* _YOUR INSTRUCTIONS_
Would you set down all of the entries below exactly as they stand?
══ PROVIDED INFORMATION
Simulation summary

Task: estimate the r2SCAN+rVV10 result for α-Al<sub>2</sub>O<sub>3</sub>(0001) following HCl adsorption on the bare surface to θ = 10.2 nm⁻² (cell area 1.37 nm²) (remark: a rebuilt layer, which a real surface needn't reach; from a provisional projection).
Answer: mean ICOHP of the intact back bonds to Al before the modification (surface O bonded to 1 H of the added atoms) -5.44 eV and mean ICOHP of the intact back bonds to Al after the modification (surface O bonded to 1 H of the added atoms) -4.81 eV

Calculated properties

r²SCAN ΔSCF on r²SCAN+rVV10 geometries run on beta-Si₃N₄ (0001) (clean surface), surface N atom (bonded to 3 Si, and to Al of the adsorbate; level with the adsorbate-free surface's top heavy atom) beside intact adsorbed AlMe3, coverage 0.67 × 10¹⁴ cm⁻² (remark: its lab check passed, but had no case like this; the surface is metastable, as it has a lower form; at best metastable, as a reacted form is lower) finished: core-level N 1s binding energy (from the vacuum level of the adsorbate-free surface, calibrated to one measured line) = 403.90 eV, core-level N 1s binding-energy shift (relative to the substrate's own line) = 1.27 eV, initial-state part of the N 1s shift (relative to the substrate's own line) = 1.35 eV, final-state (screening) part of the N 1s shift (relative to the substrate's own line) = -0.08 eV
HSE06 ΔSCF on r²SCAN+rVV10 geometries run on hydroxylated α-cristobalite SiO₂(101) (single silanols, 4.9 OH/nm²), N atom (in H3N2Ru; bonded to H, N and Ru; accepting an H bond from O) of the adsorbed product of the step O-Ru(C5H5)* + N2H4 → O-Ru(NHNH2)* + CpH (earlier: RuCp2 binds at O-H and loses Cp as CpH), coverage 0.61 × 10¹⁴ cm⁻² (remark: its lab check passed, but had no case like this; the product may have lower forms) finished: core-level N 1s binding energy (from the vacuum level of the adsorbate-free surface, calibrated to one measured line) = 405.37 eV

Simulation summary

[HSE06] NbPd₆Pt₂ (#12) (remark: doubtful: it includes the strain energy of another functional's geometry): formation energy = -0.41 eV/atom
[HSE06] Al₂Ga₃In₃N₈ (#6), V_N⁰ defect (site 8 of 8), 32-atom supercell (remark: doubtful: the moment doesn't fit the electron count, so bands are partly filled on this k-mesh): theoretical widest gap near the Fermi level = 1.658 eV, theoretical gap between filled and empty levels = 0.000 eV, net spin moment of the cell = 0.750 μB, largest spin moment on one atom = 0.089 μB
[r2SCAN] Sr5Mg (P-62m), (10-10) surface, 6.1 Å film (remark: doubtful): density of states within about 0.2 eV of the Fermi level = 1.332 states/eV per atom
[r2SCAN] YNiGe (Pnma), neutral Ge vacancy, 24-atom cell: density of states within about 0.4 eV of the Fermi level = 0.545 states/eV per atom
[PBEsol+DMFT] FePt3 (I4/mmm), (100) surface, 5.8 Å film: largest lasting moment of a d shell in the paramagnet = 2.987 μB, largest instantaneous moment of a d shell = 3.112 μB
[HSE06] Ba₂CuGeSi₂ (#69), V_Cu⁰ defect, 24 atoms per supercell, pure elements as reference (remark: doubtful: it includes the strain energy of another functional's geometry): formation energy = 1.21 eV
[r2SCAN] Sc2Co2RhSn2 (Cm): volume = 16.8 Å³/atom
[PBEsol] Al₁₃Co₄ (#58): formation energy = -0.40 eV/atom
[r2SCAN] FePdNi3 (P-1), (001) surface, 10.7 Å film: surface energy = 2.76 J/m2
[r2SCAN+rVV10] Re2S3Te (P-1), Cl substituting for S (site 2 of 3), 1 in 18 (remark: doubtful: it includes the strain energy of another functional's geometry): substitution energy = 1.62 eV
[r2SCAN] AlO₃Y (#167), V_Al⁰ defect, 40-atom supercell: theoretical widest gap near the Fermi level = 5.299 eV, theoretical gap between filled and empty levels = 0.171 eV
[r2SCAN+rVV10] AuIn₄Ni (#123), (101) surface plane, thickness t = 14.6 Å: theoretical band gap = 0.00 eV
[r2SCAN+SOC] Ba2PtSi (Amm2), (010) surface, 10.1 Å film: density of states within about 0.2 eV of the Fermi level = 0.722 states/eV per atom
[HISS] Co₅Mn₆Ni (#71), (001) surface plane, thickness t = 12.0 Å: work function = 4.09 eV
[SCAN] AlGaN₄Sc₂ (#10), In_Al defect, 1 of 4 replaced (remark: doubtful: it includes the strain energy of another functional's geometry): substitution energy = 3.53 eV
[r2SCAN] CdMg₂S₄Zn (#8): hole mass (harmonic mean over directions) = 0.621 m_e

## hydrogenated amorphous silicon carbon nitride (SiCN:H) with 39 at.% H (model composition Si36N22C28H54), reaction Si-CH3 + H2 → Si-H + CH4 of one molecule with one Si-CH3 bond, at one 1.87 Å Si–C linkage selected for a low-energy saddle point, target Si bonded to 2 N and 2 C, leaving C to 3 H and 1 Si, with Si–C–X angles of 109°, 110° and 114°
transition-state theory on r2SCAN+rVV10 results
remark: not checked against measurements; the glass is a bond-switching model; other bonds change too; no tunnelling or back reaction
log10 of the pre-exponential factor in s⁻¹ at 25 °C, including the zero-point contribution: 10.3
log10(k/s⁻¹) at 400 °C, with the molecule already next to the bond: -9.7
log10(r/s⁻¹) for the per-bond rate r at 400 °C and an equilibrium gas pressure of 1 bar: -13.1
log10 of the pre-exponential factor in s⁻¹ at 400 °C, including the zero-point contribution: 10.1
log10(k/s⁻¹) at 900 °C, with the molecule already next to the bond: -1.4
log10(r/s⁻¹) for the per-bond rate r at 900 °C and an equilibrium gas pressure of 1 bar: -4.8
════
* _ANSWER TO THE PROBLEM_
Simulation summary

Task: estimate the r2SCAN+rVV10 result for α-Al<sub>2</sub>O<sub>3</sub>(0001) following HCl adsorption on the bare surface to θ = 10.2 nm⁻² (cell area 1.37 nm²) (remark: a rebuilt layer, which a real surface needn't reach; from a provisional projection).
Answer: mean ICOHP of the intact back bonds to Al before the modification (surface O bonded to 1 H of the added atoms) -5.44 eV and mean ICOHP of the intact back bonds to Al after the modification (surface O bonded to 1 H of the added atoms) -4.81 eV

Calculated properties

r²SCAN ΔSCF on r²SCAN+rVV10 geometries run on beta-Si₃N₄ (0001) (clean surface), surface N atom (bonded to 3 Si, and to Al of the adsorbate; level with the adsorbate-free surface's top heavy atom) beside intact adsorbed AlMe3, coverage 0.67 × 10¹⁴ cm⁻² (remark: its lab check passed, but had no case like this; the surface is metastable, as it has a lower form; at best metastable, as a reacted form is lower) finished: core-level N 1s binding energy (from the vacuum level of the adsorbate-free surface, calibrated to one measured line) = 403.90 eV, core-level N 1s binding-energy shift (relative to the substrate's own line) = 1.27 eV, initial-state part of the N 1s shift (relative to the substrate's own line) = 1.35 eV, final-state (screening) part of the N 1s shift (relative to the substrate's own line) = -0.08 eV
HSE06 ΔSCF on r²SCAN+rVV10 geometries run on hydroxylated α-cristobalite SiO₂(101) (single silanols, 4.9 OH/nm²), N atom (in H3N2Ru; bonded to H, N and Ru; accepting an H bond from O) of the adsorbed product of the step O-Ru(C5H5)* + N2H4 → O-Ru(NHNH2)* + CpH (earlier: RuCp2 binds at O-H and loses Cp as CpH), coverage 0.61 × 10¹⁴ cm⁻² (remark: its lab check passed, but had no case like this; the product may have lower forms) finished: core-level N 1s binding energy (from the vacuum level of the adsorbate-free surface, calibrated to one measured line) = 405.37 eV

Simulation summary

[HSE06] NbPd₆Pt₂ (#12) (remark: doubtful: it includes the strain energy of another functional's geometry): formation energy = -0.41 eV/atom
[HSE06] Al₂Ga₃In₃N₈ (#6), V_N⁰ defect (site 8 of 8), 32-atom supercell (remark: doubtful: the moment doesn't fit the electron count, so bands are partly filled on this k-mesh): theoretical widest gap near the Fermi level = 1.658 eV, theoretical gap between filled and empty levels = 0.000 eV, net spin moment of the cell = 0.750 μB, largest spin moment on one atom = 0.089 μB
[r2SCAN] Sr5Mg (P-62m), (10-10) surface, 6.1 Å film (remark: doubtful): density of states within about 0.2 eV of the Fermi level = 1.332 states/eV per atom
[r2SCAN] YNiGe (Pnma), neutral Ge vacancy, 24-atom cell: density of states within about 0.4 eV of the Fermi level = 0.545 states/eV per atom
[PBEsol+DMFT] FePt3 (I4/mmm), (100) surface, 5.8 Å film: largest lasting moment of a d shell in the paramagnet = 2.987 μB, largest instantaneous moment of a d shell = 3.112 μB
[HSE06] Ba₂CuGeSi₂ (#69), V_Cu⁰ defect, 24 atoms per supercell, pure elements as reference (remark: doubtful: it includes the strain energy of another functional's geometry): formation energy = 1.21 eV
[r2SCAN] Sc2Co2RhSn2 (Cm): volume = 16.8 Å³/atom
[PBEsol] Al₁₃Co₄ (#58): formation energy = -0.40 eV/atom
[r2SCAN] FePdNi3 (P-1), (001) surface, 10.7 Å film: surface energy = 2.76 J/m2
[r2SCAN+rVV10] Re2S3Te (P-1), Cl substituting for S (site 2 of 3), 1 in 18 (remark: doubtful: it includes the strain energy of another functional's geometry): substitution energy = 1.62 eV
[r2SCAN] AlO₃Y (#167), V_Al⁰ defect, 40-atom supercell: theoretical widest gap near the Fermi level = 5.299 eV, theoretical gap between filled and empty levels = 0.171 eV
[r2SCAN+rVV10] AuIn₄Ni (#123), (101) surface plane, thickness t = 14.6 Å: theoretical band gap = 0.00 eV
[r2SCAN+SOC] Ba2PtSi (Amm2), (010) surface, 10.1 Å film: density of states within about 0.2 eV of the Fermi level = 0.722 states/eV per atom
[HISS] Co₅Mn₆Ni (#71), (001) surface plane, thickness t = 12.0 Å: work function = 4.09 eV
[SCAN] AlGaN₄Sc₂ (#10), In_Al defect, 1 of 4 replaced (remark: doubtful: it includes the strain energy of another functional's geometry): substitution energy = 3.53 eV
[r2SCAN] CdMg₂S₄Zn (#8): hole mass (harmonic mean over directions) = 0.621 m_e

## hydrogenated amorphous silicon carbon nitride (SiCN:H) with 39 at.% H (model composition Si36N22C28H54), reaction Si-CH3 + H2 → Si-H + CH4 of one molecule with one Si-CH3 bond, at one 1.87 Å Si–C linkage selected for a low-energy saddle point, target Si bonded to 2 N and 2 C, leaving C to 3 H and 1 Si, with Si–C–X angles of 109°, 110° and 114°
transition-state theory on r2SCAN+rVV10 results
remark: not checked against measurements; the glass is a bond-switching model; other bonds change too; no tunnelling or back reaction
log10 of the pre-exponential factor in s⁻¹ at 25 °C, including the zero-point contribution: 10.3
log10(k/s⁻¹) at 400 °C, with the molecule already next to the bond: -9.7
log10(r/s⁻¹) for the per-bond rate r at 400 °C and an equilibrium gas pressure of 1 bar: -13.1
log10 of the pre-exponential factor in s⁻¹ at 400 °C, including the zero-point contribution: 10.1
log10(k/s⁻¹) at 900 °C, with the molecule already next to the bond: -1.4
log10(r/s⁻¹) for the per-bond rate r at 900 °C and an equilibrium gas pressure of 1 bar: -4.8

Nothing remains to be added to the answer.